Task instructions ▸
Repeat, exactly as written, the lines of the records below from the first through the line with "edges | - | 1.26 |", but none past it.

Dataset entries

Computed values

r2SCAN meta-GGA gives a neutral Cd-on-P antisite defect in BaCd₂P₂ (space group P3̄m1, trigonal) (30-atom cell) a mean outward shift of the defect site's first shell of neighbours of 0.098 Å and a largest shift of a host atom of 0.120 Å.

First-principles data

| compound | symmetry | functional | remark | n type limit below conduction band [eV] |
|---|---|---|---|---|
| SrZr(PO₄)₂ | P1̄, No. 2 | r2SCAN with HSE06 band edges | - | 1.26 |
| Cs₂Ni₃S₄ | P6₃/mmc, No. 194 | r2SCAN+rVV10 with HSE06 band edges | - | -0.36 |
| BaGe4O9 | P321 | r2SCAN with HSE06 band edges | The perfect crystal gains by a distortion that a defect or a carrier set off in another calculation, so it is probably unstable at 0 K, and these numbers are for the undistorted form | 0.30 |
| InAsSe₃ | C2/m, No. 12 | r2SCAN+rVV10 with HSE06 band edges | - | 0.03 |
| TeO₂ (tellurium(IV) oxide) | Fdd2, No. 43 | r2SCAN with HSE06 band edges | - | 1.50 |
| K₂Zn(H₂P₂O₇)₂·2H₂O | P1̄, No. 2 | r2SCAN with HSE06 band edges | only lower bounds | 3.05 |
| LaSb₅O₁₂ | R3̄m, No. 166 | r2SCAN with HSE06 band edges | - | 0.71 |
| Al2Si2O7 | C2/m | r2SCAN with HSE06 band edges | only lower bounds; The perfect crystal gains by a distortion that a defect or a carrier set off in another calculation, so it is probably unstable at 0 K, and these numbers are for the undistorted form | 2.09 |
| Hg₆Si₂O₇ | C2/m, No. 12 | r2SCAN with HSE06 band edges | only lower bounds | 0.20 |
| calcite-type indium orthoborate | - | r2SCAN with HSE06 band edges | - | -0.68 |
| In₃AsSe₃ | Cm, No. 8 | r2SCAN+rVV10 with HSE06 band edges | - | -0.28 |
| Ga₇BN₈ | Cm, No. 8 | r2SCAN with HSE06 band edges | - | 0.53 |
| C₆H₄N₄O₃Zn | P2₁/c, No. 14 | r2SCAN+rVV10 with HSE06 band edges | - | 1.97 |
| Ge₂SiS₄ | P2₁/c, No. 14 | r2SCAN+rVV10 with HSE06 band edges | - | 1.37 |
| YSc₃Se₆ | P2₁/m, No. 11 | r2SCAN with HSE06 band edges | - | -0.61 |
| BaBiBS₄ | C2/m, No. 12 | r2SCAN with HSE06 band edges | - | 0.82 |
| BaAg₂S₂ | P3̄m1, No. 164 | r2SCAN with HSE06 band edges | - | 0.61 |
| KInBr3 | P-3 | r2SCAN+rVV10 with HSE06 band edges | - | 0.66 |
| Nb2O2(SO4)3 | Pna21 | r2SCAN with HSE06 band edges | only lower bounds | 0.37 |
| AgCuS (copper silver sulfide) | Cmcm, No. 63 | r2SCAN with HSE06 band edges | only lower bounds | 0.58 |
| SrPTe₃ | P2₁/c, No. 14 | r2SCAN+rVV10 with HSE06 band edges | - | 0.30 |
| KBOF₂ | P2₁/c, No. 14 | r2SCAN with HSE06 band edges | only lower bounds | 2.07 |
| K2NiF4-type Ba₂ZrS₄ | - | r2SCAN+rVV10 with HSE06 band edges | - | -1.50 |
| LaBiO₄ | C2/c, No. 15 | r2SCAN with HSE06 band edges | - | -0.17 |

Simulation summary

orthorhombic ordered Mo₃Ge₀.₇₅Si₀.₂₅ in Pmmm by r²SCAN → reflectance at a wavelength of 450 nm 60 %, reflectance at a wavelength of 550 nm 58 %, reflectance at a wavelength of 633 nm 58 %, reflectance at a wavelength of 650 nm 58 %
monoclinic LaPu₂O₆ in Cm by r2SCAN+U → total spin mag. moment incl. SO coupling 6.72 μB per formula unit
tetragonal HfFeCoB₂ in I4̄m2 by r²SCAN → saturation magnetic polarisation J_s 0.70 T, spin polarisation at the Fermi level -16 %
hexagonal Sr₃MgH₈ in P6₃mc by r²SCAN → principal EFG component V_zz at the Sr site 2.93 ×10²¹ V/m², electric field gradient asymmetry η at the strontium nucleus 0.97, unsigned quadrupole coupling constant (QCC) of Sr 21.6 MHz, position of the highest-frequency peak in the strontium NQR spectrum 3.31 MHz, principal EFG component V_zz at the Mg site -0.50 ×10²¹ V/m², electric field gradient asymmetry η at the magnesium nucleus 0.00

Exercise output ▸
Computed values

r2SCAN meta-GGA gives a neutral Cd-on-P antisite defect in BaCd₂P₂ (space group P3̄m1, trigonal) (30-atom cell) a mean outward shift of the defect site's first shell of neighbours of 0.098 Å and a largest shift of a host atom of 0.120 Å.

First-principles data

| compound | symmetry | functional | remark | n type limit below conduction band [eV] |
|---|---|---|---|---|
| SrZr(PO₄)₂ | P1̄, No. 2 | r2SCAN with HSE06 band edges | - | 1.26 |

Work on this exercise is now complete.